# [What to produce]
What is needed is an exact copy of the lines in the listing below, from the one with "O 4.19 1.228 3.711" up to and including the one with "Cd 8.509 3.65 17.066", with no other lines.

# [Input]
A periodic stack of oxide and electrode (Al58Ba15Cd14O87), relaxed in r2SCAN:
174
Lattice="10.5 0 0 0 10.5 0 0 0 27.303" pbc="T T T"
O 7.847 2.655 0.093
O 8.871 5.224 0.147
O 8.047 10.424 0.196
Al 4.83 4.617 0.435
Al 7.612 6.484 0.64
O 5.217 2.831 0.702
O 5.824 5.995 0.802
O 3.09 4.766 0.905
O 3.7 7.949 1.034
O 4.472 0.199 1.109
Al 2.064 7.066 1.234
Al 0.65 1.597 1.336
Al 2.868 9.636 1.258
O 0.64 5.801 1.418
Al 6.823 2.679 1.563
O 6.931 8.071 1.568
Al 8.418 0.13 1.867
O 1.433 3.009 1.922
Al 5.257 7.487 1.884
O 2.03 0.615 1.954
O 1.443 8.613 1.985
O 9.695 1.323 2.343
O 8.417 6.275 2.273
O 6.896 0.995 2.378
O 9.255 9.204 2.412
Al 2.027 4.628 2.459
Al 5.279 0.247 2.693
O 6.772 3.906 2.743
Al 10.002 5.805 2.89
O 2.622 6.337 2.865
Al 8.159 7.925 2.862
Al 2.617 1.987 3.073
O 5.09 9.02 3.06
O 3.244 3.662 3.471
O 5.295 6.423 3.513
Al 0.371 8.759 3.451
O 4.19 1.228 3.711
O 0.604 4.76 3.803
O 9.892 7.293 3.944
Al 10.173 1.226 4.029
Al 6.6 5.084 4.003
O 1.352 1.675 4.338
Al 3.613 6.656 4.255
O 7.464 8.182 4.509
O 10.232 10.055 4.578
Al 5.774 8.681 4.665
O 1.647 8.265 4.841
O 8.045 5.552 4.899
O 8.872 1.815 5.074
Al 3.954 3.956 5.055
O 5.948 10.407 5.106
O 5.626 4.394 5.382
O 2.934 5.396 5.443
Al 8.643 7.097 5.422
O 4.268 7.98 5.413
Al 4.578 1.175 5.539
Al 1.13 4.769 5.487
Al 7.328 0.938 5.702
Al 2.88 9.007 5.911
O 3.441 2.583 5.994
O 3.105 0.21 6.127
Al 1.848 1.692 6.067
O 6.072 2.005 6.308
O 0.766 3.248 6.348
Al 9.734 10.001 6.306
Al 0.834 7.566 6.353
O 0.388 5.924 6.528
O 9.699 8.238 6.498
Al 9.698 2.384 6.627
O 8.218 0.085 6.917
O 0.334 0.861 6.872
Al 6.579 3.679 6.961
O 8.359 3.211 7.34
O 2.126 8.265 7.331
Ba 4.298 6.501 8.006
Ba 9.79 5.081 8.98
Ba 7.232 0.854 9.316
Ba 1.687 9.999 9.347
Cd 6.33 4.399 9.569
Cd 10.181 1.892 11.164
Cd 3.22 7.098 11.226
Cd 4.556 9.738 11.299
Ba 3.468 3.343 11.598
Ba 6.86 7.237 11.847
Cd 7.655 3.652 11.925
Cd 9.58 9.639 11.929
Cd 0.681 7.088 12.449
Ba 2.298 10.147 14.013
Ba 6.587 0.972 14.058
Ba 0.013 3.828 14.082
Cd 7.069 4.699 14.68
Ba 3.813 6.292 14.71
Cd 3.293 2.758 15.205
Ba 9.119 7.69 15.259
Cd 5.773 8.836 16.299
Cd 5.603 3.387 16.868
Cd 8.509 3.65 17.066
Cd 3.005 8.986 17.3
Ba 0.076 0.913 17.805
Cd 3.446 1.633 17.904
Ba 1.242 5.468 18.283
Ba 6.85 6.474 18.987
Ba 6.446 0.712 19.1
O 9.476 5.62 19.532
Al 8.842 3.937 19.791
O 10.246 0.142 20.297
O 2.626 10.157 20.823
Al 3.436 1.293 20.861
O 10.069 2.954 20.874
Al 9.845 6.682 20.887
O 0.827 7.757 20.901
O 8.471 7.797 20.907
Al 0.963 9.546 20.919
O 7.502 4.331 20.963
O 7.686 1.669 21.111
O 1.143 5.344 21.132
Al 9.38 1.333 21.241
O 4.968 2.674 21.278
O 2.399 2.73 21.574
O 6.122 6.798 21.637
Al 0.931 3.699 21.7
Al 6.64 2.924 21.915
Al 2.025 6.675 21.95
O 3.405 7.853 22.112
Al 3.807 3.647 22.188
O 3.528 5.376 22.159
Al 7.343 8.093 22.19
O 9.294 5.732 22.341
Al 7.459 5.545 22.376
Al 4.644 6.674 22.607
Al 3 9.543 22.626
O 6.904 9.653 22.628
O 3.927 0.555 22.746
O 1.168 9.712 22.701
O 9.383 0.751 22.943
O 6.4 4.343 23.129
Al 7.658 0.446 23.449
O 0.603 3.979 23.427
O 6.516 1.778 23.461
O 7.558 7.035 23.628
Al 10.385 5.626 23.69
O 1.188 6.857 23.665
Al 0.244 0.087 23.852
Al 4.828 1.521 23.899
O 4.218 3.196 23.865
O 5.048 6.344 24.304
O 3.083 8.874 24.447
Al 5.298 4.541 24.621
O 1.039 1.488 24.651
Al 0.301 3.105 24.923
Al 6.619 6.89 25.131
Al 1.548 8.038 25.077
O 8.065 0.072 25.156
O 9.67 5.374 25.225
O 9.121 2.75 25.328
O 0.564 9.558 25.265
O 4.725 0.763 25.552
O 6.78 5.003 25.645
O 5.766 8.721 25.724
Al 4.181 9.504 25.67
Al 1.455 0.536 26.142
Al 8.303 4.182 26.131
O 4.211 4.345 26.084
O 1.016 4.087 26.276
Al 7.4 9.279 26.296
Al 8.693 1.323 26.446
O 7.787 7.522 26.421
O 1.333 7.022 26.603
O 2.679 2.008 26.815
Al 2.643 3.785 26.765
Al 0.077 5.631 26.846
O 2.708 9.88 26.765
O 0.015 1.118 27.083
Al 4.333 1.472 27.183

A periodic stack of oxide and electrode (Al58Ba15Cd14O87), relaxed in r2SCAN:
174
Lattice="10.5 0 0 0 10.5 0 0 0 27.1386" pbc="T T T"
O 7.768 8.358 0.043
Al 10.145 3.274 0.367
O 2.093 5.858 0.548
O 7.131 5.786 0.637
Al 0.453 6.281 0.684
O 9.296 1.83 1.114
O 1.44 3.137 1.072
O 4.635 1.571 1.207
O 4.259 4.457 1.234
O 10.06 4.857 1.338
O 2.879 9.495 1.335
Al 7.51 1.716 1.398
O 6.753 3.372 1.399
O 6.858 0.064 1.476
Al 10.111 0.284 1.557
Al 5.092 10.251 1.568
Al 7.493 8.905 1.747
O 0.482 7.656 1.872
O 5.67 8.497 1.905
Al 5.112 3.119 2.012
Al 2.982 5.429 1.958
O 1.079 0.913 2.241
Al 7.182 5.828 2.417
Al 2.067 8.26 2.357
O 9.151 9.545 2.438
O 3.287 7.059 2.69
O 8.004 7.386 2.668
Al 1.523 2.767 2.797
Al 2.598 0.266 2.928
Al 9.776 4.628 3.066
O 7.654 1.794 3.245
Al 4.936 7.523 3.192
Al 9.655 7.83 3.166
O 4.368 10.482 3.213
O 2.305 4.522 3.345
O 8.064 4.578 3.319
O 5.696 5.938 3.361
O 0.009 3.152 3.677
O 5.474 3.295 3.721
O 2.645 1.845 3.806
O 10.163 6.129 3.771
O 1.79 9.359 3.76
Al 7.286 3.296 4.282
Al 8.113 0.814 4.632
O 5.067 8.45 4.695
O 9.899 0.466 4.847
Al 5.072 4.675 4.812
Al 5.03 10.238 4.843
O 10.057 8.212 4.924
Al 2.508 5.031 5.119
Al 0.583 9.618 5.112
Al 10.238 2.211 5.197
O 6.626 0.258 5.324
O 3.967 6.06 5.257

# [Expected output]
O 4.19 1.228 3.711
O 0.604 4.76 3.803
O 9.892 7.293 3.944
Al 10.173 1.226 4.029
Al 6.6 5.084 4.003
O 1.352 1.675 4.338
Al 3.613 6.656 4.255
O 7.464 8.182 4.509
O 10.232 10.055 4.578
Al 5.774 8.681 4.665
O 1.647 8.265 4.841
O 8.045 5.552 4.899
O 8.872 1.815 5.074
Al 3.954 3.956 5.055
O 5.948 10.407 5.106
O 5.626 4.394 5.382
O 2.934 5.396 5.443
Al 8.643 7.097 5.422
O 4.268 7.98 5.413
Al 4.578 1.175 5.539
Al 1.13 4.769 5.487
Al 7.328 0.938 5.702
Al 2.88 9.007 5.911
O 3.441 2.583 5.994
O 3.105 0.21 6.127
Al 1.848 1.692 6.067
O 6.072 2.005 6.308
O 0.766 3.248 6.348
Al 9.734 10.001 6.306
Al 0.834 7.566 6.353
O 0.388 5.924 6.528
O 9.699 8.238 6.498
Al 9.698 2.384 6.627
O 8.218 0.085 6.917
O 0.334 0.861 6.872
Al 6.579 3.679 6.961
O 8.359 3.211 7.34
O 2.126 8.265 7.331
Ba 4.298 6.501 8.006
Ba 9.79 5.081 8.98
Ba 7.232 0.854 9.316
Ba 1.687 9.999 9.347
Cd 6.33 4.399 9.569
Cd 10.181 1.892 11.164
Cd 3.22 7.098 11.226
Cd 4.556 9.738 11.299
Ba 3.468 3.343 11.598
Ba 6.86 7.237 11.847
Cd 7.655 3.652 11.925
Cd 9.58 9.639 11.929
Cd 0.681 7.088 12.449
Ba 2.298 10.147 14.013
Ba 6.587 0.972 14.058
Ba 0.013 3.828 14.082
Cd 7.069 4.699 14.68
Ba 3.813 6.292 14.71
Cd 3.293 2.758 15.205
Ba 9.119 7.69 15.259
Cd 5.773 8.836 16.299
Cd 5.603 3.387 16.868
Cd 8.509 3.65 17.066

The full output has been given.